◆ Problem statement
This task calls for printing every entry exactly.

◆ Data in this exercise
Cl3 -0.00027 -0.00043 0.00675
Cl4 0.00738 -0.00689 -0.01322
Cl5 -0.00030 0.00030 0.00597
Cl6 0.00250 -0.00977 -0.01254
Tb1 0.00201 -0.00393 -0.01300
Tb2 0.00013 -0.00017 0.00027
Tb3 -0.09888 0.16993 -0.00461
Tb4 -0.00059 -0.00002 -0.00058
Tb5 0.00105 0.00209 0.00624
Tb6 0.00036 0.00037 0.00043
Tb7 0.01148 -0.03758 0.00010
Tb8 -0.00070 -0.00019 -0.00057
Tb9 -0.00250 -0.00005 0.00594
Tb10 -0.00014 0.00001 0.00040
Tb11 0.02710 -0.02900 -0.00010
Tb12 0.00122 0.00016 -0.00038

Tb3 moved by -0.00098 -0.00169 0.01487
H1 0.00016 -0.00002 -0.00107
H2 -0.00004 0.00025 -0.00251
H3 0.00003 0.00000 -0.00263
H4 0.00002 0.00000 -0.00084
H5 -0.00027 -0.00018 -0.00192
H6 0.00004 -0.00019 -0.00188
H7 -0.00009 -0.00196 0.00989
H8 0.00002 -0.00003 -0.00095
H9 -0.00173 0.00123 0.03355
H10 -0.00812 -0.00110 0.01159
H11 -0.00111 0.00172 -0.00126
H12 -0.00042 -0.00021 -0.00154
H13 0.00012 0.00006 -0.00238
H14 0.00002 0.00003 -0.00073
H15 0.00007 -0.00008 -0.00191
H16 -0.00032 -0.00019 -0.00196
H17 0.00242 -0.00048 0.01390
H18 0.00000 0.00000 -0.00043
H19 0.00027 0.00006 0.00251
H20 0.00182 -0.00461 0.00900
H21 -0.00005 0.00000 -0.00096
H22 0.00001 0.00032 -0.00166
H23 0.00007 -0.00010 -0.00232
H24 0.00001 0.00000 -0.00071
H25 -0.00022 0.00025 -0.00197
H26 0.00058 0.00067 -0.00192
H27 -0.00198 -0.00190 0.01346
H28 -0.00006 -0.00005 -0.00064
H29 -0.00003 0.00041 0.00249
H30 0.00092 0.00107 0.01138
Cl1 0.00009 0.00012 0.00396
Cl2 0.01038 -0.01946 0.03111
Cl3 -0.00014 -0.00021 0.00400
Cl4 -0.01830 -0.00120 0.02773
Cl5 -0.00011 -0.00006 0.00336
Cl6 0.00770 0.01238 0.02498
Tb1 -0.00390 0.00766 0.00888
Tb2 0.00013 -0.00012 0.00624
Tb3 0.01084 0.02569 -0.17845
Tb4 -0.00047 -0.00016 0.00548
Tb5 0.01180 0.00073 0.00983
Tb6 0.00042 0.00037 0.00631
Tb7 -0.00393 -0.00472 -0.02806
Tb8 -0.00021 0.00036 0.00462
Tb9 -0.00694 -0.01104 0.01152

◆ Expected answer
Cl3 -0.00027 -0.00043 0.00675
Cl4 0.00738 -0.00689 -0.01322
Cl5 -0.00030 0.00030 0.00597
Cl6 0.00250 -0.00977 -0.01254
Tb1 0.00201 -0.00393 -0.01300
Tb2 0.00013 -0.00017 0.00027
Tb3 -0.09888 0.16993 -0.00461
Tb4 -0.00059 -0.00002 -0.00058
Tb5 0.00105 0.00209 0.00624
Tb6 0.00036 0.00037 0.00043
Tb7 0.01148 -0.03758 0.00010
Tb8 -0.00070 -0.00019 -0.00057
Tb9 -0.00250 -0.00005 0.00594
Tb10 -0.00014 0.00001 0.00040
Tb11 0.02710 -0.02900 -0.00010
Tb12 0.00122 0.00016 -0.00038

Tb3 moved by -0.00098 -0.00169 0.01487
H1 0.00016 -0.00002 -0.00107
H2 -0.00004 0.00025 -0.00251
H3 0.00003 0.00000 -0.00263
H4 0.00002 0.00000 -0.00084
H5 -0.00027 -0.00018 -0.00192
H6 0.00004 -0.00019 -0.00188
H7 -0.00009 -0.00196 0.00989
H8 0.00002 -0.00003 -0.00095
H9 -0.00173 0.00123 0.03355
H10 -0.00812 -0.00110 0.01159
H11 -0.00111 0.00172 -0.00126
H12 -0.00042 -0.00021 -0.00154
H13 0.00012 0.00006 -0.00238
H14 0.00002 0.00003 -0.00073
H15 0.00007 -0.00008 -0.00191
H16 -0.00032 -0.00019 -0.00196
H17 0.00242 -0.00048 0.01390
H18 0.00000 0.00000 -0.00043
H19 0.00027 0.00006 0.00251
H20 0.00182 -0.00461 0.00900
H21 -0.00005 0.00000 -0.00096
H22 0.00001 0.00032 -0.00166
H23 0.00007 -0.00010 -0.00232
H24 0.00001 0.00000 -0.00071
H25 -0.00022 0.00025 -0.00197
H26 0.00058 0.00067 -0.00192
H27 -0.00198 -0.00190 0.01346
H28 -0.00006 -0.00005 -0.00064
H29 -0.00003 0.00041 0.00249
H30 0.00092 0.00107 0.01138
Cl1 0.00009 0.00012 0.00396
Cl2 0.01038 -0.01946 0.03111
Cl3 -0.00014 -0.00021 0.00400
Cl4 -0.01830 -0.00120 0.02773
Cl5 -0.00011 -0.00006 0.00336
Cl6 0.00770 0.01238 0.02498
Tb1 -0.00390 0.00766 0.00888
Tb2 0.00013 -0.00012 0.00624
Tb3 0.01084 0.02569 -0.17845
Tb4 -0.00047 -0.00016 0.00548
Tb5 0.01180 0.00073 0.00983
Tb6 0.00042 0.00037 0.00631
Tb7 -0.00393 -0.00472 -0.02806
Tb8 -0.00021 0.00036 0.00462
Tb9 -0.00694 -0.01104 0.01152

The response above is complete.